**What to produce**
Reproduce exactly the lines from the one containing "Mn3Gd2Sb4S12 in No." through the last line of the records below, both included, and nothing else.

[Recorded data]
####

Learned estimates of DFT results for real and hypothetical materials.

ML-r2SCAN run on Ca3Lu/amorphous SiO2 gate stack (remark: a learned potential made the glass) finished: unrelaxed work of separation = 3.41 J/m²
ML-r2SCAN run on crystalline Ru3Tc/amorphous HfO2 gate stack (remark: a learned potential made the glass) finished: unrelaxed work of separation = 1.79 J/m²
compound  space group  method  hole mass [m_e]
Gd₂₂O₃₈Pb₃Rb₂  P2/m, #10  ML-DFT-r2SCAN  6.7
Br₆ClNb₃S  P3m1, #156  ML-r²SCAN+rVV10  8.0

A fitted model's guesses for possibly hypothetical materials:

CdSn2O5 in Cmcm by ML-DFT (r2SCAN) (remark: without LO-TO splitting) → top zone-centre optical mode 735 cm⁻¹
ZrSn4O10 in P42/nnm by ML-DFT (r2SCAN) (remark: without LO-TO splitting) → top zone-centre optical mode 781 cm⁻¹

According to ML-hybrid DFT (HSE06), GdNb$_{3}$O$_{6}$(0001) (P6$_{3}$22, #182) (from the bulk band edges) has an ionization potential of 2.70 eV.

Task: estimate the ML-r2SCAN+rVV10 and HSE06 result for Cs15GaCo7Te2S14 in P-3m1.
Answer: birefringence 0.113

Q: What does ML-r2SCANh, of the electrons alone, at long wavelengths give for monoclinic Rb4LiTa5O15 in Pm?
A: The birefringence is 0.078.

Task: estimate the ML-r2SCAN meta-GGA result for Ra(BrO3)2 in Cc.
Answer: birefringence 0.084

Q: What does ML-HSE06 hybrid DFT give for rhombohedral KErS2 in R-3m?
A: The birefringence is 0.219.

Task: estimate the ML-r2SCANh, of the electrons alone, at long wavelengths result for hexagonal KNbO2 in P6_3/mmc.
Answer: birefringence 1.270

Task: estimate the ML-HSE06 hybrid DFT result for Sc4Bi2Te3S6 in P1.
Answer: birefringence 0.442

Task: estimate the ML-HSE06 hybrid DFT result for orthorhombic Gd2HfO5 in Cmcm.
Answer: birefringence 0.042

Task: estimate the ML-r2SCANh, of the electrons alone, at long wavelengths result for triclinic Fr2MgZn7P6 in P-1.
Answer: birefringence 0.198

Task: estimate the ML-r2SCAN, of the electrons alone, at long wavelengths result for cubic CsBiTe2 in Fd-3m.
Answer: birefringence 0.036

Q: What does ML-r2SCAN+U+rVV10 and HSE06 give for monoclinic Rb3VBr6 in P2_1/c?
A: The birefringence is 0.014.

Q: What does ML-r2SCAN+U and HSE06 give for monoclinic Ni2TiSi2O8 in P2_1?
A: The birefringence is 0.064.

Task: estimate the ML-HSE06 hybrid DFT result for rhombohedral Na4SbNb3O12 in R3.
Answer: birefringence 0.051

Task: estimate the ML-r2SCAN, of the electrons alone, at long wavelengths result for tetragonal NaBiSe2 in I4_1/amd.
Answer: birefringence 1.370

Task: estimate the ML-HSE06 hybrid DFT result for monoclinic Mg2As3O8 in C2/m.
Answer: birefringence 0.321

Task: estimate the ML-r2SCAN and r2SCAN+rVV10 result for orthorhombic Sr3Sb2Se2S4 in P2_12_12_1.
Answer: birefringence 0.215

Q: What does ML-r2SCAN+U and HSE06 give for triclinic CoMnNb2O7 in P1?
A: The birefringence is 0.152.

Estimates, from a fitted model

# ML-estimated total thermal conductivity [W/(m K)]; ML-estimated volume per atom [Å³]; ML-estimated bulk modulus [GPa]
PbCd(CO₃)₂: 1.7, 12.57, 81
YPtO: 19, 15.88, 161
Cs₄SnCl₆: 0.33, 37.5, 12.4
cubic Al₃SbP₂ (F4̄3m, No. 216): 21, 23.0, 79
NiSn₂S₄: 1.6, 20.6, 40.7
NdLaO3: 2.2, 16.03, 132
Nb2Se3O14: 3.6, 14.17, 29.3
Mg₂Ge₀.₀₈Si₀.₉₂: 4.9, 21.4, 55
Within ML-r2SCAN+rVV10, TlCaLaCl6 (P-31c) is found to have a hole mass of 1.1 m_e.

Within ML-r²SCAN, KIF6 (R-3) is found to have a hole mass of 10 m_e.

ML-PBEsol gives a neutral vacancy on the N sublattice (VN) in Mo5Pt3N2 (molybdenum platinum nitride) (Fd-3m) (in the nitrogen-rich limit) an energy of formation of 2.08 eV.
ML-r2SCAN+U gives a neutral O vacancy in VHf4O8 (P-1) (O-rich) an energy of formation of 6.41 eV.
ML-r2SCAN+rVV10 gives a neutral vacancy on the Se sublattice (VSe) in AgGaSnSe4 (silver gallium tin selenide) (I-4) (in the selenium-rich limit) an energy of formation of 1.78 eV.
ML-r2SCANh gives a neutral vacancy on the Te sublattice (VTe) in La2SnTe (lanthanum tin telluride) (I4_1/amd) (in the tellurium-rich limit) an energy of formation of 4.69 eV.
ML-r2SCAN+rVV10 gives a neutral vacancy on the S sublattice (VS) in BeSc2S4 (beryllium scandium sulfide) (Fd-3m) (in the sulfur-rich limit) an energy of formation of 3.51 eV.
ML-r2SCAN predicts that a neutral vacancy on the Sr sublattice (VSr) in Sr6Zr2TiO12 (strontium zirconium titanium oxide) (I4/mmm) (in the strontium-rich limit) has an energy of formation of 8.06 eV.
ML-r2SCAN+rVV10 predicts that a neutral vacancy on the Cr sublattice (VCr) in CrB2O6 (I-42m) (in the chromium-rich limit) has an energy of formation of 10.67 eV.
ML-r2SCAN gives a neutral Zn vacancy in Cu2ZnGeTe4 (I-42m) (Zn-rich) an energy of formation of 1.08 eV.
ML-r2SCAN gives a neutral vacancy on the Zr sublattice (VZr) in intermetallic ZrNiSn (F-43m) (in the zirconium-rich limit) an energy of formation of 5.18 eV.
ML-r2SCAN predicts that a neutral vacancy on the O sublattice (VO) in BaNb2Si4O14 (Cmm2) (in the oxygen-rich limit) has an energy of formation of 5.47 eV.
ML-r2SCAN gives a neutral vacancy on the Si sublattice (VSi) in Ba4InSi (barium indium silicide) (P-1) (in the silicon-rich limit) an energy of formation of 1.18 eV.
ML-r2SCAN gives a neutral vacancy on the N sublattice (VN) in ScHfN2 (scandium hafnium nitride) (R-3m) (in the nitrogen-rich limit) an energy of formation of 4.44 eV.
ML-r2SCAN predicts that a neutral vacancy on the Pt sublattice (VPt) in SiPtC (P4_2cm) (in the platinum-rich limit) has an energy of formation of 1.97 eV.
ML-PBEsol gives a neutral O vacancy in Ba2ZrTa12RuO17 (Fm-3m) (O-rich) an energy of formation of 5.10 eV.
ML-r2SCAN gives a neutral vacancy on the O sublattice (VO) in PtAs2O6 (P-31m) (in the oxygen-rich limit) an energy of formation of 3.10 eV.
ML-r2SCAN gives a neutral vacancy on the Sr sublattice (VSr) in ordered Ba0.5Sr0.5PtO3 (P31m) (in the strontium-rich limit) an energy of formation of 8.42 eV.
{"formula": "AlGaAs (Al fraction 0.9375)/SiSn (Sn fraction 0.1875) heterojunction, coherently strained to (001)-oriented Si", "xc": "ML-HSE06 + spin-orbit coupling", "remark": "this method failed a lab check", "ΔE_v (first layer relative to the second layer) [eV]": -0.72}
{"formula": "Y3LaTe4", "sg": "Cmmm, No. 65", "case": "neutral point defect V(Te), Te-rich", "xc": "ML-r2SCAN+rVV10", "defect formation enthalpy ΔH_f [eV]": 3.85}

Output of a DFT surrogate

[ML-DFT-r2SCAN] iron aluminum iridium oxide (Fe₃AlIr₂O₉) in P6₃/mcm, hexagonal: formation energy = -1.54 eV/atom
[ML-DFT-r2SCAN] platinum ruthenium oxide (Pt₂RuO₆) in Pnnm, orthorhombic: formation energy = -0.80 eV/atom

Estimates, from a fitted model

Table. ML-estimated Debye temperature [kelvins].
Hf0.85Sm0.15V2Ga4 (I4/mmm) is 414
NaAl0.99Ga0.01Si is 376
Bi1 Co1 Pr4 is 166
GaHg is 107
Co1 Ga8 La2 is 316
silicon monotelluride (R-3m) is 236
GeO is 380
B6Mn21Sc2 is 546
Cs1 Mn2 S2 is 224
Ca1 Cd1 Si1 (P-62m) is 348
Na5 P2 Pt1 is 266
C4 Ni5 is 480
Bi4 Na1 S8 Tb1 is 208
N7 Os2 Zn2 is 408
Co1 Gd1 Pd1 (Pnma) is 234
LuGe0.0626Ni0.68Si3.0674 is 466
F4 Li1 Ni1 Tl1 is 295
Al10 Cd3 Ce16 (P-62m) is 201
NaNi2Se4 is 211
Gd1 Mg1 Sb1 is 253
I1 Mn1 Te2 is 146
Cu0.465Ga0.43Ge0.565O0.25S1.75 is 318
Cu2 Ga2 Sm1 is 318
As1 Bi1 Mo1 is 249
Mn3Gd2Sb4S12 in No. 2 was studied in ML-HSE, where its estimated band gap equals 1.9 eV.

* nickel monoaluminide (110) bonded to B-type pentoxide-type niobium pentoxide (100): ML-r²SCAN+rVV10 with HSE06 band edges Φ$_{Bn}$ 0.36 eV
* vanadium(110) bonded to Sn-terminated orthorhombic perovskite-type strontium stannate (010): ML-r²SCAN+rVV10 with HSE06 band edges Φ$_{Bn}$ 0.07 eV
* copper(001) bonded to gallium oxide (010) (β-gallia type): ML-r²SCAN+rVV10 with HSE06 band edges Φ$_{Bn}$ 1.26 eV
* CuZn(110) bonded to lithium niobate-type lithium niobate (11−20): ML-r²SCAN+rVV10 with HSE06 band edges Φ$_{Bn}$ 0.75 eV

####

**Solution for this exercise**
Mn3Gd2Sb4S12 in No. 2 was studied in ML-HSE, where its estimated band gap equals 1.9 eV.

* nickel monoaluminide (110) bonded to B-type pentoxide-type niobium pentoxide (100): ML-r²SCAN+rVV10 with HSE06 band edges Φ$_{Bn}$ 0.36 eV
* vanadium(110) bonded to Sn-terminated orthorhombic perovskite-type strontium stannate (010): ML-r²SCAN+rVV10 with HSE06 band edges Φ$_{Bn}$ 0.07 eV
* copper(001) bonded to gallium oxide (010) (β-gallia type): ML-r²SCAN+rVV10 with HSE06 band edges Φ$_{Bn}$ 1.26 eV
* CuZn(110) bonded to lithium niobate-type lithium niobate (11−20): ML-r²SCAN+rVV10 with HSE06 band edges Φ$_{Bn}$ 0.75 eV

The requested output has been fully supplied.